▶ [GOAL OF THE EXERCISE]: Going down the data below, set down exactly the line with "Within DFT (PBEsol), the (101̄0) facet of In₆As₃SbP₂" and each line after it through the line with "Within DFT (PBEsol), the (0 1 0) facet of ZrTiSi₂"; no other lines.

▶ [DATASET EXCERPTS]:
____________
First-principles data

The (0001) facet of alpha-quartz GeO₂ (5.7 Å thick film) was studied in rigid-ion Morse (force field), where its surface energy per unit area equals 2.29 J m-2.
The (101̄0) facet of Nb₂AlC MAX phase (5.4 Å thick film) was studied in DFT (PBE), where its surface energy per unit area equals 2.58 J m-2.
Within DFT (PBEsol), the (0 1 0) facet of Li₄AlTaO₆ (space group Amm2, no. 38) (5.2 Å thick film) is found to have a surface energy per unit area of 0.53 J m-2.
Within DFT-LDA, the (1 0 0) facet of tetragonal ZrO₂ (10.7 Å thick film) is found to have a surface energy per unit area of 1.49 J m-2. As measured, ZrO2 (tetragonal, P42/nmc) has a mean surface energy of 0.9 J/m² (nanostructure, surface enthalpy, nanocrystalline samples, area from XRD crystallite size, oxide melt solution calorimetry).
The (112̄0) facet of Li₃Sb (space group P6₃/mmc, no. 194) (9.1 Å thick film) was studied in DFT-LDA, where its surface energy per unit area equals 0.64 J m-2.
The (110) surface of Au (space group Fm-3m) (11.4 Å film) was studied in r2SCAN meta-GGA, where its surface energy per unit area equals 1.12 J m-2. Experiment gives Au (fcc, Fm-3m) a mean surface energy of 1.4 J/m².
The (112̄0) facet of Li₂ZnSi₃ (space group P3m1, no. 156) (8.1 Å thick film) was studied in rSCAN (remark: doubtful: it includes the strain energy of another functional's geometry), where its surface energy per unit area equals 0.84 J m-2.
Within DFT (PBEsol), the (112̄0) facet of RhCo (space group P6̄m2, no. 187) (7.9 Å thick film) is found to have a surface energy per unit area of 2.76 J m-2.
Within PBE+rVV10L, the (0 0 1) facet of rock-salt HfN (space group Fm3̄m, no. 225) (9.1 Å thick film) (remark: doubtful: it includes the strain energy of another functional's geometry) is found to have a surface energy per unit area of 1.90 J m-2.
Within DFT (PBEsol), the (101̄0) facet of Zn₂SSe (space group P6₃mc, no. 186) (3.4 Å thick film) (remark: doubtful: it includes the strain energy of another functional's geometry) is found to have a surface energy per unit area of 0.34 J m-2.
The (101̄1) facet of TiO₂ (space group P3₂21, no. 154) (3.9 Å thick film) was studied in DFT (PBE) (remark: doubtful: it includes the strain energy of another functional's geometry), where its surface energy per unit area equals 0.51 J m-2. Experimentally, TiO2 (rutile, P42/mnm) has a mean surface energy of 2.2 J/m² (calorimetry).
Within r2SCAN meta-GGA, the (112̄0) facet of Al₂CO (space group P6̄m2, no. 187) (8.7 Å thick film) (remark: doubtful: it includes the strain energy of another functional's geometry) is found to have a surface energy per unit area of 1.39 J m-2.
Within DFT (PBEsol), the (101̄0) facet of In₆As₃SbP₂ (space group P31m, no. 157) (19.3 Å thick film) is found to have a surface energy per unit area of 0.53 J m-2.
The (11-20) surface of SrMg2CO (space group P3m1) (7.5 Å film) was studied in MACE-MPA-0+D3(BJ) (machine-learned potential), where its surface energy per unit area equals 1.11 J m-2.
The (112̄0) facet of PbSiGe₂ (space group P3m1, no. 156) (4.2 Å thick film) was studied in PET-OMAD-S (machine-learned potential), where its surface energy per unit area equals 0.70 J m-2.
The (1 1 0) facet of fcc Co (10.0 Å thick film) was studied in MEAM (force field), where its surface energy per unit area equals 2.25 J m-2. Experimentally, Co (Fm-3m) has a mean surface energy of 2.282 J/m² (high temperature, near melting point).
Within DFT (PBE), the (1 0 1) facet of Bi₂O₂Te (space group I4/mmm, no. 139) (7.7 Å thick film) is found to have a surface energy per unit area of 0.37 J m-2.
Within DFT (PBE), the (1 1 1) facet of antifluorite K₂Se (space group Fm3̄m, no. 225) (12.9 Å thick film) (remark: doubtful: it includes the strain energy of another functional's geometry) is found to have a surface energy per unit area of 0.12 J m-2.
The (110) surface of BaCaSi4 (space group C2221) (6.5 Å film) was studied in PET-MAD-S 1.6 (machine-learned potential), where its surface energy per unit area equals 0.62 J m-2.
Within DFT (PBEsol), the (0 1 0) facet of ZrTiSi₂ (space group P2₁/m, no. 11) (7.4 Å thick film) is found to have a surface energy per unit area of 2.07 J m-2.
The (0 1 0) facet of InSn (space group C2/m, no. 12) (5.1 Å thick film) was studied in DFT (PBEsol), where its surface energy per unit area equals 0.48 J m-2.
The (112̄0) facet of NiAs-type CrTe (8.1 Å thick film) was studied in DFT-LDA (remark: doubtful: it includes the strain energy of another functional's geometry), where its surface energy per unit area equals 0.82 J m-2.
The (112̄0) facet of Al₂B₃As₅ (space group R3m, no. 160) (7.2 Å thick film) was studied in PET-OMAD-S (machine-learned potential), where its surface energy per unit area equals 0.73 J m-2.
Within PET-MAD-S 1.6 (machine-learned potential), the (11-20) surface of CuPt-ordered InGaSb2 (space group R3m) (11.4 Å film) is found to have a surface energy per unit area of 0.48 J m-2.
The (0 1 0) facet of YScN₂ (space group C2/m, no. 12) (6.6 Å thick film) was studied in DFT (PBEsol), where its surface energy per unit area equals 2.26 J m-2.
Within revPBE, the (112̄0) facet of hexagonal close-packed Pt (8.3 Å thick film) (remark: doubtful: it includes the strain energy of another functional's geometry) is found to have a surface energy per unit area of 1.66 J m-2. As measured, Pt (Fm-3m) has a mean surface energy of 2.28 J/m² (polycrystal).
The (1 1 0) facet of zinc-blende CdS (18.7 Å thick film) was studied in DFT (PBE), where its surface energy per unit area equals 0.36 J m-2.
The (110) surface of CuPt (space group P4/mmm) (7.8 Å film) was studied in DFT (PBE), where its surface energy per unit area equals 1.68 J m-2.
The (0001) facet of β-Si₃N₄ (7.3 Å thick film) was studied in DFT (PBE), where its surface energy per unit area equals 2.68 J m-2. In the lab, Si3N4 (phase not stated) shows a mean surface energy of 1.8 J/m² (clean powder surface).
The (0001) facet of alpha-quartz SiO₂ (9.1 Å thick film) was studied in MS2 (remark: doubtful: it includes the strain energy of another functional's geometry), where its surface energy per unit area equals 2.44 J m-2. In experiments on SiO2 (quartz, P3121), the mean surface energy is 0.78 J/m² (powder).
The (0 1 0) facet of PdSeS (space group Pca2₁, no. 29) (11.4 Å thick film) was studied in PET-OMAD-S (machine-learned potential), where its surface energy per unit area equals 0.81 J m-2.
The (0 0 1) facet of rock-salt ScP (space group Fm3̄m, no. 225) (5.3 Å thick film) was studied in vdW-DF-cx (remark: doubtful: it includes the strain energy of another functional's geometry), where its surface energy per unit area equals 1.06 J m-2.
____________
▶ [SOLUTION BELOW]:
Within DFT (PBEsol), the (101̄0) facet of In₆As₃SbP₂ (space group P31m, no. 157) (19.3 Å thick film) is found to have a surface energy per unit area of 0.53 J m-2.
The (11-20) surface of SrMg2CO (space group P3m1) (7.5 Å film) was studied in MACE-MPA-0+D3(BJ) (machine-learned potential), where its surface energy per unit area equals 1.11 J m-2.
The (112̄0) facet of PbSiGe₂ (space group P3m1, no. 156) (4.2 Å thick film) was studied in PET-OMAD-S (machine-learned potential), where its surface energy per unit area equals 0.70 J m-2.
The (1 1 0) facet of fcc Co (10.0 Å thick film) was studied in MEAM (force field), where its surface energy per unit area equals 2.25 J m-2. Experimentally, Co (Fm-3m) has a mean surface energy of 2.282 J/m² (high temperature, near melting point).
Within DFT (PBE), the (1 0 1) facet of Bi₂O₂Te (space group I4/mmm, no. 139) (7.7 Å thick film) is found to have a surface energy per unit area of 0.37 J m-2.
Within DFT (PBE), the (1 1 1) facet of antifluorite K₂Se (space group Fm3̄m, no. 225) (12.9 Å thick film) (remark: doubtful: it includes the strain energy of another functional's geometry) is found to have a surface energy per unit area of 0.12 J m-2.
The (110) surface of BaCaSi4 (space group C2221) (6.5 Å film) was studied in PET-MAD-S 1.6 (machine-learned potential), where its surface energy per unit area equals 0.62 J m-2.
Within DFT (PBEsol), the (0 1 0) facet of ZrTiSi₂ (space group P2₁/m, no. 11) (7.4 Å thick film) is found to have a surface energy per unit area of 2.07 J m-2.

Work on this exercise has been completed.